Please count how many lines below contain the word "alone" and give nothing but that figure.

(Beginning of Recorded data)

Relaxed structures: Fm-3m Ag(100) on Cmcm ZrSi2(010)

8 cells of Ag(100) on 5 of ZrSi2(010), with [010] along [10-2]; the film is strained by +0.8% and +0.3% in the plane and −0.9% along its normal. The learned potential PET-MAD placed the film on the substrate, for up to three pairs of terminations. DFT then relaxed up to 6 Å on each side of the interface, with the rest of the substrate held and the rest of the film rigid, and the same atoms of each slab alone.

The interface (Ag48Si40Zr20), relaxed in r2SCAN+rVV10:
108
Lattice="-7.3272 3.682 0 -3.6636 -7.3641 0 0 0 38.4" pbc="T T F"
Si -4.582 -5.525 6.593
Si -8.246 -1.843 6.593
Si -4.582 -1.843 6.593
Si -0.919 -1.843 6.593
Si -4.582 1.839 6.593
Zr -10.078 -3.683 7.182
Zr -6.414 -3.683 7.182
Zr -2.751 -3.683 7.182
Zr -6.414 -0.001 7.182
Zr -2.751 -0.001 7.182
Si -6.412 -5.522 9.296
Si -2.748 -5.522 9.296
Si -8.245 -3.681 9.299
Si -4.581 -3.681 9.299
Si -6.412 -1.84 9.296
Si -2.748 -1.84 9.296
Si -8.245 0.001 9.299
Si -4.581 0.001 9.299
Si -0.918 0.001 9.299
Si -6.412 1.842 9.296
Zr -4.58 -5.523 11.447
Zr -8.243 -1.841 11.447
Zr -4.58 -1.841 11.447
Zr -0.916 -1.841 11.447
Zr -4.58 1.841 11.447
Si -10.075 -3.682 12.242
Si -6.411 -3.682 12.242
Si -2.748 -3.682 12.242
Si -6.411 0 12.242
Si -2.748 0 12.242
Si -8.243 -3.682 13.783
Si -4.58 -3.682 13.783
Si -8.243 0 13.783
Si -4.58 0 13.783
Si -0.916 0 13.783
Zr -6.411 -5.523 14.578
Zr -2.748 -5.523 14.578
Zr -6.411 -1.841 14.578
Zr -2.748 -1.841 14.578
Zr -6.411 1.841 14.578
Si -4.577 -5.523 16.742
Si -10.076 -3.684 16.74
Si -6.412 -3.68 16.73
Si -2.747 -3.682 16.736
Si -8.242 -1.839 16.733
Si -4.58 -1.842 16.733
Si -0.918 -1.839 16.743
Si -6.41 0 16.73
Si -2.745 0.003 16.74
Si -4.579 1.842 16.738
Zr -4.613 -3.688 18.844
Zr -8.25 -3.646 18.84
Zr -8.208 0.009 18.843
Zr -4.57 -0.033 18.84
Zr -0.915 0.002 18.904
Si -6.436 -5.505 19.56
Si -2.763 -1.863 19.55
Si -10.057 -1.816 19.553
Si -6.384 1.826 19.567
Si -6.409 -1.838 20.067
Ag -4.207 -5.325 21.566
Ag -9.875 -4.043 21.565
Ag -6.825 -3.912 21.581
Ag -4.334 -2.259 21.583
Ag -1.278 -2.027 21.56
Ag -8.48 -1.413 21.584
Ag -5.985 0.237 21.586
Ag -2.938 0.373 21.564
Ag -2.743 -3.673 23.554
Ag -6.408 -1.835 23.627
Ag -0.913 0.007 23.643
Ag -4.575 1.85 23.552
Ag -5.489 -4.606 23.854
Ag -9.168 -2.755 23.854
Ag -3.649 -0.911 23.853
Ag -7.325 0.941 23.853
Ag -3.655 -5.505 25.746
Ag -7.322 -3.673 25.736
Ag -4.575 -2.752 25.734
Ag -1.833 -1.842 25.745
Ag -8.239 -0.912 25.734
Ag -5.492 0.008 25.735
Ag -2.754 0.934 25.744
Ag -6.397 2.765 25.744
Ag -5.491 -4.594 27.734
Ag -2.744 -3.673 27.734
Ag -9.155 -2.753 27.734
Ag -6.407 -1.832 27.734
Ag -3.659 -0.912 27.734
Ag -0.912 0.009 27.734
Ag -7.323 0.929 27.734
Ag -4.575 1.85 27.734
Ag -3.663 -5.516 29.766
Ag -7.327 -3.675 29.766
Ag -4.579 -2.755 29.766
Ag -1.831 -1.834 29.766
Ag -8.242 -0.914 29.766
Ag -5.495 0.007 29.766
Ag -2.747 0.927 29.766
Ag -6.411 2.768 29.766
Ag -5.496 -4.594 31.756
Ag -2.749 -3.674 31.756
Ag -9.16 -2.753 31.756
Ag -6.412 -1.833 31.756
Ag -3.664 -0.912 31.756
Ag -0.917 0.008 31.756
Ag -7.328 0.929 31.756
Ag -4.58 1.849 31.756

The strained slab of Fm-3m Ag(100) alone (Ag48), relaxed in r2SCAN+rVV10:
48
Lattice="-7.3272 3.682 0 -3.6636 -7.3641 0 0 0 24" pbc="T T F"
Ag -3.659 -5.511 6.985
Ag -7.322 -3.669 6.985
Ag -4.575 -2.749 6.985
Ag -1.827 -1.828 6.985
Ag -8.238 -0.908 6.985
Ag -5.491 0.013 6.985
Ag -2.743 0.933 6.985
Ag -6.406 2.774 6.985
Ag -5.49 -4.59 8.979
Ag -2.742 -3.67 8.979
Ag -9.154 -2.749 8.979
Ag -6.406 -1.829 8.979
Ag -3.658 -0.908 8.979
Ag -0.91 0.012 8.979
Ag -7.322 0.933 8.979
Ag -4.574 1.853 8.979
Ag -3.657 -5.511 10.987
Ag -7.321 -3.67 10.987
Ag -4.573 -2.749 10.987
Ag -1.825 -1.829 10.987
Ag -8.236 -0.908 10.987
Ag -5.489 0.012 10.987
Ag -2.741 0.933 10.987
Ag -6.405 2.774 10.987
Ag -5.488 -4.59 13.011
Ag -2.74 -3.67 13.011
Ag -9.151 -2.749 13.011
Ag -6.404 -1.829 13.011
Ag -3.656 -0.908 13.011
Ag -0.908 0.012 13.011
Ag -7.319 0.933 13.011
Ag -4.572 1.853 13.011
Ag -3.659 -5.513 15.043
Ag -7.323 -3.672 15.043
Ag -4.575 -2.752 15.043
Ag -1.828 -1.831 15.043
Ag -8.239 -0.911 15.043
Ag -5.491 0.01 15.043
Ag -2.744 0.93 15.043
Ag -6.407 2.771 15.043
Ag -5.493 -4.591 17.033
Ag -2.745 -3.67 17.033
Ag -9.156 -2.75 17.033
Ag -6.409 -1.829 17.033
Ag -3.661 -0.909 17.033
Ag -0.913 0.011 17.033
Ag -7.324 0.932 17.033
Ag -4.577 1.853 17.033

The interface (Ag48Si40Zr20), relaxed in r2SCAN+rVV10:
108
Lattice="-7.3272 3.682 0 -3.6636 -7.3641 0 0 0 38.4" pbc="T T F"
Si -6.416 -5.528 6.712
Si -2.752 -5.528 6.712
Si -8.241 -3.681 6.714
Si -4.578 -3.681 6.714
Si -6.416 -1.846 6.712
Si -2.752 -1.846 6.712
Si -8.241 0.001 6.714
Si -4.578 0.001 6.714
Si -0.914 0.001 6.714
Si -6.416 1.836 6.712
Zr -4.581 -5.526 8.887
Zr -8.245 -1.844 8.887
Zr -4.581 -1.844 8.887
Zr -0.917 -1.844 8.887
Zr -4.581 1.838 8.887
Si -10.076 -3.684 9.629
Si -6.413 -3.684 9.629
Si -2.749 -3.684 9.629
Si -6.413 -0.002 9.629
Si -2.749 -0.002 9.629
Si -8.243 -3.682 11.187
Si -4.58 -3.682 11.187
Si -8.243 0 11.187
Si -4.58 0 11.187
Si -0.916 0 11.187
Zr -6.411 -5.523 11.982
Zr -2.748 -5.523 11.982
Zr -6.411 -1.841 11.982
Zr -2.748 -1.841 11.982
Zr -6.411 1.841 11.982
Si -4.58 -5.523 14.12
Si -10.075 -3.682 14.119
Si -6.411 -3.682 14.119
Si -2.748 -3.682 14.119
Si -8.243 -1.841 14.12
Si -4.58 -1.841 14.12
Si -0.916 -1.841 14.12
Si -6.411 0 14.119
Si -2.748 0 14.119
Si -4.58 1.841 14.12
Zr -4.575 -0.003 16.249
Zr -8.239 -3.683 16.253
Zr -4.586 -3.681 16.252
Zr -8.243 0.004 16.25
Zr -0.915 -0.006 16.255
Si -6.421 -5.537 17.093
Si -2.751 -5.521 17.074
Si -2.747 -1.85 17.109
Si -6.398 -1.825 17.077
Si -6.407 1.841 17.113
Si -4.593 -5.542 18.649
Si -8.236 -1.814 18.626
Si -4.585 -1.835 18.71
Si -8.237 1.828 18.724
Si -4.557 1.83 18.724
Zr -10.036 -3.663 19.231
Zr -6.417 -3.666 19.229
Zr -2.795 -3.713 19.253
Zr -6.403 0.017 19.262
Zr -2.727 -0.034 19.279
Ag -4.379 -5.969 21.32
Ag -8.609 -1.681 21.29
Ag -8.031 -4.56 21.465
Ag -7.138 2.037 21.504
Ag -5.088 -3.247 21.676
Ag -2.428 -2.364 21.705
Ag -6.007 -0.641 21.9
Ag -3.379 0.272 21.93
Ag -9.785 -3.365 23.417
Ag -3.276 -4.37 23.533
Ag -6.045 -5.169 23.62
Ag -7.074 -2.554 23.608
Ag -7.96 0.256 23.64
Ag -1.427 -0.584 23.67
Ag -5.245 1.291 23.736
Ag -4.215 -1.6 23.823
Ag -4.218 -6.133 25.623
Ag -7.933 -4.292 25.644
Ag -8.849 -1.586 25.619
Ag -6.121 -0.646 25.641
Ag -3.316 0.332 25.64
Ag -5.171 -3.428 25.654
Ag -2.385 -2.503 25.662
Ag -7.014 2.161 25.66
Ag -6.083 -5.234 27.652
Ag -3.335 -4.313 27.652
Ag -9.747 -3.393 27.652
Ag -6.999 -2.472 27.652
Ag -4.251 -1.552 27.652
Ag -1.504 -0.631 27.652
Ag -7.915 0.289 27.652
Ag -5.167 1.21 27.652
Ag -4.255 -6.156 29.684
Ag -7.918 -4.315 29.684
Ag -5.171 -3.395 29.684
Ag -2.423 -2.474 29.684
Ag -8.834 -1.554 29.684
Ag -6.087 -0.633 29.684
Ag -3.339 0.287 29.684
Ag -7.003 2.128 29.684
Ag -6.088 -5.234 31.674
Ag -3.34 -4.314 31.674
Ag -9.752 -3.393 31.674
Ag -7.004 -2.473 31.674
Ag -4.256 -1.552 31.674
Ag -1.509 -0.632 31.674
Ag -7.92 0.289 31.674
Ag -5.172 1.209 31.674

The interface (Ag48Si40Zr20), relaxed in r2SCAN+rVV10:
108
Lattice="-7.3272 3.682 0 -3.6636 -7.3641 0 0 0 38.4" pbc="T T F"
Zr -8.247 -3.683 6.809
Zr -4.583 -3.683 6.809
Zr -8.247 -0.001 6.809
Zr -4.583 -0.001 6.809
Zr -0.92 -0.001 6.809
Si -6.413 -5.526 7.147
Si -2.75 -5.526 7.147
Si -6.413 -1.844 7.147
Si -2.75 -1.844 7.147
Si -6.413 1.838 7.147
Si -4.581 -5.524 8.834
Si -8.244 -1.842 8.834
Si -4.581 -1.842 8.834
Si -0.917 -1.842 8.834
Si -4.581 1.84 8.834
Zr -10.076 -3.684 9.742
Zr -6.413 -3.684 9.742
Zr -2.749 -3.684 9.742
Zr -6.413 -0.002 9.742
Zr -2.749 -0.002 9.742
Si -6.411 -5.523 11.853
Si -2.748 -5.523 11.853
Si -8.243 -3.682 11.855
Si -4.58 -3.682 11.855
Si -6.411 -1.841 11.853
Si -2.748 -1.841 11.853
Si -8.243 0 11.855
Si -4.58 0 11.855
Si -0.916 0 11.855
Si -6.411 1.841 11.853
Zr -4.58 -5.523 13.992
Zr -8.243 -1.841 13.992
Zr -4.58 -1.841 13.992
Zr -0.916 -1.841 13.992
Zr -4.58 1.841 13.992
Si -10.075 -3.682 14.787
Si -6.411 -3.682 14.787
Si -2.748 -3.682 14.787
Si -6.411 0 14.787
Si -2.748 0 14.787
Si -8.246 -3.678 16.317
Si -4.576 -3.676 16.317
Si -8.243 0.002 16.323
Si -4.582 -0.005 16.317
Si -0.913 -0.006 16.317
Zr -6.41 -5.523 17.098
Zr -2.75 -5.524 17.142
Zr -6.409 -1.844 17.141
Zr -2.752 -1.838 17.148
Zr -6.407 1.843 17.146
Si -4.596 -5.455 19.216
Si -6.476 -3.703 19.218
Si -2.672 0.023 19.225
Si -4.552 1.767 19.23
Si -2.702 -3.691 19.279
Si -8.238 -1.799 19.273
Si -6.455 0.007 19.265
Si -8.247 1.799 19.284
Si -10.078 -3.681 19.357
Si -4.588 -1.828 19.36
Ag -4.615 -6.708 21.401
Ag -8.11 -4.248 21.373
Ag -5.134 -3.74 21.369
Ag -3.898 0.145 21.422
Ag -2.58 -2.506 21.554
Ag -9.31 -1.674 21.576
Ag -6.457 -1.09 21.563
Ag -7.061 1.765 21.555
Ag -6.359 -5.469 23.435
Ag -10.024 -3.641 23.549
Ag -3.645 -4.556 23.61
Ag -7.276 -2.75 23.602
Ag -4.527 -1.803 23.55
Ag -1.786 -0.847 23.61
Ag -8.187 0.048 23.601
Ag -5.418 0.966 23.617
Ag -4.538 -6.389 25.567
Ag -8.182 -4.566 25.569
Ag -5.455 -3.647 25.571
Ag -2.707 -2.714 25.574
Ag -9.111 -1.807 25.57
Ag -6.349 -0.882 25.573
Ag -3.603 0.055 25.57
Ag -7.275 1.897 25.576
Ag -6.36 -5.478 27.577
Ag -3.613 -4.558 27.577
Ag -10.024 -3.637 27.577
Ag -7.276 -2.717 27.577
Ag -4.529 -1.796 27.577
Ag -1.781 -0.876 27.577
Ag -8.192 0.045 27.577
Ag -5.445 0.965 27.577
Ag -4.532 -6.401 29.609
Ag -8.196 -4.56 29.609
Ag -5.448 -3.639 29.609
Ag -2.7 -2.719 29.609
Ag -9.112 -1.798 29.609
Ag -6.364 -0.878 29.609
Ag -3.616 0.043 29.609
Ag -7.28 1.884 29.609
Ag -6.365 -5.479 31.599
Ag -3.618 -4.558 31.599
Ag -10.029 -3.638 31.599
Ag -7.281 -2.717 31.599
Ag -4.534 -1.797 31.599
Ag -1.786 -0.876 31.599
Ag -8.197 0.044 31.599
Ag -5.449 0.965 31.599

(End of Recorded data)

• Answer below
2